# EXERCISE BRIEF
The full set of records must be set down verbatim.

# PROVIDED DATA
Relaxed surfaces of Cu5S3 (R-3m)

Miller indices refer to the conventional cell with roughly a = 3.8 Å, c = 31.1 Å. A slab's termination, or an adsorbate's site, needn't be the most stable one. Unless it was free, the lattice is the bulk crystal's, which may come from another functional.

A (0001) slab (Cu5S3), relaxed in PBEsol with the first 2 atoms held:
8
Lattice="3.7517 0 0 -1.8758 3.2491 0 0 0 22.3376" pbc="T T F"
Cu 0 2.166 10.934
S 0 0 11.366
S 0 0 7.089
Cu 1.876 1.083 7.451
Cu 0 0 9.219
Cu 0 0 13.573
S 1.876 1.083 14.829
Cu 0 2.166 14.751

B 6.13 12.384 4.751
Hf 6.126 0.011 6.479
Hf 7.656 2.648 6.525
Hf 4.599 2.655 6.504
Hf 3.072 5.3 6.479
Hf 6.121 5.307 6.525
Hf 1.535 7.963 6.46
Hf 4.61 7.966 6.476
Hf 7.658 7.973 6.523
Hf 6.131 10.617 6.499
Hf 9.188 10.61 6.477
B 7.664 0.892 8.237
B 4.604 6.191 8.237
B 6.129 7.081 8.249
B 9.195 8.852 8.249
B 6.129 3.538 8.255
B 7.66 4.422 8.268
B 7.662 6.198 8.264
B 9.193 7.083 8.264
V 7.665 2.654 9.751
V 6.131 5.311 9.751
B 7.662 6.198 11.238
B 9.193 7.083 11.238

Y in place of one B atom (B63Hf16V16Y), relaxed in r2SCAN:
96
Lattice="1.5323 7.9619 -6.5003 1.5323 7.9619 6.5003 7.6613 -2.654 6.5003" pbc="T T T"
B 1.538 6.146 -4.802
B 3.09 7.03 -4.776
V 1.559 7.544 -3.176
B 4.595 6.187 -1.76
B 6.128 7.071 -1.759
B 3.06 8.857 -1.797
B 1.529 4.399 -1.735
B 1.541 6.134 -1.696
B 3.082 7.06 -1.726
B 4.628 9.728 -1.728
B 3.078 12.414 -1.728
Hf 6.085 5.282 -0.057
Hf 1.541 2.659 -0.013
Hf 4.602 2.657 0.005
Hf 3.07 5.31 0.005
Hf 1.536 7.964 -0.001
Hf 4.589 7.965 -0.011
Hf 3.075 10.622 -0.001
B 1.726 0.767 1.609
B 7.453 6.072 1.557
B 3.11 1.77 1.737
B 6.126 3.514 1.739
B 3.098 3.558 1.721
B 4.615 4.434 1.734
B 7.65 4.383 1.714
B 1.555 4.462 1.737
B 4.574 6.202 1.739
B 6.089 7.088 1.715
B 3.063 8.855 1.743
B 6.092 8.874 1.698
B 4.58 9.745 1.732
B 7.634 9.776 1.724
B 4.601 11.503 1.748
B 3.068 12.364 1.731
B 6.131 12.386 1.749
B 4.629 0.88 1.752
B 6.14 1.76 1.754
B 1.544 6.223 1.752
B 3.062 7.091 1.754
Y 9.164 7.06 2.499
V 3.083 -0.013 3.238
V 7.681 2.643 3.248
V 6.122 5.304 3.227
V 4.597 7.985 3.248
V 4.614 2.656 3.254
V 1.878 2.854 3.342
V 3.075 5.322 3.254
V 7.314 8.194 3.324
V 3.064 10.616 3.25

# ANSWER SPACE
Relaxed surfaces of Cu5S3 (R-3m)

Miller indices refer to the conventional cell with roughly a = 3.8 Å, c = 31.1 Å. A slab's termination, or an adsorbate's site, needn't be the most stable one. Unless it was free, the lattice is the bulk crystal's, which may come from another functional.

A (0001) slab (Cu5S3), relaxed in PBEsol with the first 2 atoms held:
8
Lattice="3.7517 0 0 -1.8758 3.2491 0 0 0 22.3376" pbc="T T F"
Cu 0 2.166 10.934
S 0 0 11.366
S 0 0 7.089
Cu 1.876 1.083 7.451
Cu 0 0 9.219
Cu 0 0 13.573
S 1.876 1.083 14.829
Cu 0 2.166 14.751

B 6.13 12.384 4.751
Hf 6.126 0.011 6.479
Hf 7.656 2.648 6.525
Hf 4.599 2.655 6.504
Hf 3.072 5.3 6.479
Hf 6.121 5.307 6.525
Hf 1.535 7.963 6.46
Hf 4.61 7.966 6.476
Hf 7.658 7.973 6.523
Hf 6.131 10.617 6.499
Hf 9.188 10.61 6.477
B 7.664 0.892 8.237
B 4.604 6.191 8.237
B 6.129 7.081 8.249
B 9.195 8.852 8.249
B 6.129 3.538 8.255
B 7.66 4.422 8.268
B 7.662 6.198 8.264
B 9.193 7.083 8.264
V 7.665 2.654 9.751
V 6.131 5.311 9.751
B 7.662 6.198 11.238
B 9.193 7.083 11.238

Y in place of one B atom (B63Hf16V16Y), relaxed in r2SCAN:
96
Lattice="1.5323 7.9619 -6.5003 1.5323 7.9619 6.5003 7.6613 -2.654 6.5003" pbc="T T T"
B 1.538 6.146 -4.802
B 3.09 7.03 -4.776
V 1.559 7.544 -3.176
B 4.595 6.187 -1.76
B 6.128 7.071 -1.759
B 3.06 8.857 -1.797
B 1.529 4.399 -1.735
B 1.541 6.134 -1.696
B 3.082 7.06 -1.726
B 4.628 9.728 -1.728
B 3.078 12.414 -1.728
Hf 6.085 5.282 -0.057
Hf 1.541 2.659 -0.013
Hf 4.602 2.657 0.005
Hf 3.07 5.31 0.005
Hf 1.536 7.964 -0.001
Hf 4.589 7.965 -0.011
Hf 3.075 10.622 -0.001
B 1.726 0.767 1.609
B 7.453 6.072 1.557
B 3.11 1.77 1.737
B 6.126 3.514 1.739
B 3.098 3.558 1.721
B 4.615 4.434 1.734
B 7.65 4.383 1.714
B 1.555 4.462 1.737
B 4.574 6.202 1.739
B 6.089 7.088 1.715
B 3.063 8.855 1.743
B 6.092 8.874 1.698
B 4.58 9.745 1.732
B 7.634 9.776 1.724
B 4.601 11.503 1.748
B 3.068 12.364 1.731
B 6.131 12.386 1.749
B 4.629 0.88 1.752
B 6.14 1.76 1.754
B 1.544 6.223 1.752
B 3.062 7.091 1.754
Y 9.164 7.06 2.499
V 3.083 -0.013 3.238
V 7.681 2.643 3.248
V 6.122 5.304 3.227
V 4.597 7.985 3.248
V 4.614 2.656 3.254
V 1.878 2.854 3.342
V 3.075 5.322 3.254
V 7.314 8.194 3.324
V 3.064 10.616 3.25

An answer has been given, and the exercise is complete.